EXERCISE AIM:
Reproduce the whole of the data exactly.

[Start of Attachment]

First-principles data

Crystal  Space group  Method  Result
Sc2Ir5Sb  Pbam  r²SCAN  mean Bader charge (Sc) 1.64 e; mean Bader charge (Ir) -0.75 e; mean Bader charge (Sb) 0.48 e
Au2CuAl  Fm-3m  r²SCAN  colour CIELAB (L*) 79; colour CIELAB (a*) 10; colour CIELAB (b*) 1; colour CIELAB (C*) 10
Ga₅Ru₆Cr  Cmmm  r²SCAN  mean Bader charge (Cr) 0.96 e; mean Bader charge (Ru) -0.58 e; mean Bader charge (Ga) 0.51 e
SnNpLi₂Cl₈  P-1  r²SCAN+rVV10  site moments (Np) 2.86 μB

[End of Attachment]

EXERCISE RESPONSE:
First-principles data

Crystal  Space group  Method  Result
Sc2Ir5Sb  Pbam  r²SCAN  mean Bader charge (Sc) 1.64 e; mean Bader charge (Ir) -0.75 e; mean Bader charge (Sb) 0.48 e
Au2CuAl  Fm-3m  r²SCAN  colour CIELAB (L*) 79; colour CIELAB (a*) 10; colour CIELAB (b*) 1; colour CIELAB (C*) 10
Ga₅Ru₆Cr  Cmmm  r²SCAN  mean Bader charge (Cr) 0.96 e; mean Bader charge (Ru) -0.58 e; mean Bader charge (Ga) 0.51 e
SnNpLi₂Cl₈  P-1  r²SCAN+rVV10  site moments (Np) 2.86 μB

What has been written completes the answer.